Set down, please, exactly the lines below that run from the line with "Au 5.159 4.167 15.344" to the line with "Au 8.45 10.26 18.668", both lines included.

Material supplied START

Si 0.707 0.689 2.49
O 1.903 6.531 2.472
Si 0.34 3.61 2.652
O 4.285 2.318 2.751
O 1.944 3.483 2.923
O 4.426 6.321 2.86
Si 3.194 7.389 2.9
Si 5.037 1.046 3.411
Si 5.905 6.712 3.351
O 9.543 7.882 3.46
O 6.016 8.356 3.616
O 10.119 4.369 3.847
O 0.972 0.204 4.029
O 6.283 1.687 4.228
O 4.105 0.177 4.408
O 3.091 8.072 4.367
O 9.018 1.725 4.529
O 7.722 3.97 4.87
Si 7.542 2.33 4.952
O 6.169 6.423 4.951
Si 9.302 7.77 5.066
Si 9.24 4.573 5.172
Si 6.299 8.068 5.224
Si 3.674 9.339 5.217
O 9.31 6.18 5.499
Si 0.84 10.113 5.534
O 7.851 8.395 5.566
O 10.458 8.743 5.678
O 5.051 8.804 5.991
Si 9.494 1.926 6.133
O 2.36 9.804 6.081
O 9.924 3.522 6.26
O 0.128 0.807 6.412
O 7.853 1.876 6.534
Au 6.743 0.691 8.86
Au 9.397 7.129 8.936
Au 6.995 8.543 8.899
Au 2.731 9.698 8.915
Au 1.446 1.674 9.138
Au 1.495 4.444 9.13
Au 9.234 4.458 9.148
Au 1.612 7.187 9.088
Au 10.425 9.693 9.142
Au 9.232 1.742 9.222
Au 6.793 5.892 9.167
Au 4.352 7.321 9.237
Au 4.242 4.534 9.343
Au 4.198 1.708 9.368
Au 6.725 3.266 9.477
Ni 4.975 9.806 10.083
Ni 8.773 8.625 10.933
Ni 2.097 0.132 11.201
Au 2.528 2.998 11.433
Au 10.291 3.283 11.514
Au 6.273 7.827 11.539
Au 1.898 5.751 11.65
Ni 4.466 5.864 11.646
Au 6.979 0.019 11.677
Au 9.808 0.428 11.655
Au 9.648 6.051 11.723
Au 0.767 8.379 11.693
Au 3.595 8.46 11.782
Ni 4.303 0.763 11.909
Au 5.116 3.382 12.047
Au 7.755 2.608 12.277
Au 7.08 5.313 12.328
Ni 1.376 1.372 13.002
Au 8.424 7.951 13.365
Ni 3.342 4.88 13.594
Ni 5.672 9.347 13.623
Ni 1.106 3.667 13.692
Ni 9.244 4.323 13.682
Au 5.816 1.409 13.911
Ni 9.735 1.931 13.879
Ni 3.367 2.459 13.854
Au 2.25 7.286 13.923
Au 3.08 10.176 13.884
Au 5.244 6.728 14.019
Au 0.08 9.83 14.038
Ni 7.954 10.386 14.167
Au 0.268 5.828 15.17
Au 7.69 2.963 15.312
Au 5.159 4.167 15.344
Au 7.812 5.799 15.264
Ni 6.978 8.355 15.471
Au 1.43 1.362 15.654
Ni 10.209 3.378 15.833
Au 2.351 3.935 15.87
Ni 3.446 6.239 15.947
Au 4.474 8.77 15.881
Au 4.146 1.246 16.04
Au 9.476 8.209 15.984
Au 1.731 8.818 16.115
Au 9.34 0.765 16.189
Au 6.638 0.192 16.476
Ni 5.744 6.605 16.611
Au 5.904 2.649 17.83
Ni 0.631 2.654 18.048
Au 9.834 5.063 17.956
Au 8.575 2.549 18.225
Au 7.206 5.082 18.151
Au 0.69 10.448 18.197
Au 3.194 2.545 18.264
Au 4.55 5.044 18.293
Au 1.918 5.124 18.343
Au 3.373 7.551 18.306
Au 3.448 10.272 18.345
Au 0.633 7.611 18.364
Au 5.951 8.43 18.434
Au 8.447 7.522 18.492
Au 8.45 10.26 18.668
Ni 5.926 0.379 18.962
O 0.692 2.659 20.097
O 5.489 0.451 20.974
O 2.962 1.658 21.073
O 6.609 5.243 21.055
Si 1.365 1.616 21.233
O 0.803 0.113 21.276
Si 0.172 3.689 21.325
O 9.069 3.796 21.267
O 0.625 7.826 21.295
O 5.19 3.074 21.546
Si 4.472 1.661 21.583
O 0.794 5.161 21.613
Si 8.056 4.952 21.8
O 8.954 6.287 21.911
Si 0.061 6.526 22.1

Material supplied END

# Completed task
Au 5.159 4.167 15.344
Au 7.812 5.799 15.264
Ni 6.978 8.355 15.471
Au 1.43 1.362 15.654
Ni 10.209 3.378 15.833
Au 2.351 3.935 15.87
Ni 3.446 6.239 15.947
Au 4.474 8.77 15.881
Au 4.146 1.246 16.04
Au 9.476 8.209 15.984
Au 1.731 8.818 16.115
Au 9.34 0.765 16.189
Au 6.638 0.192 16.476
Ni 5.744 6.605 16.611
Au 5.904 2.649 17.83
Ni 0.631 2.654 18.048
Au 9.834 5.063 17.956
Au 8.575 2.549 18.225
Au 7.206 5.082 18.151
Au 0.69 10.448 18.197
Au 3.194 2.545 18.264
Au 4.55 5.044 18.293
Au 1.918 5.124 18.343
Au 3.373 7.551 18.306
Au 3.448 10.272 18.345
Au 0.633 7.611 18.364
Au 5.951 8.43 18.434
Au 8.447 7.522 18.492
Au 8.45 10.26 18.668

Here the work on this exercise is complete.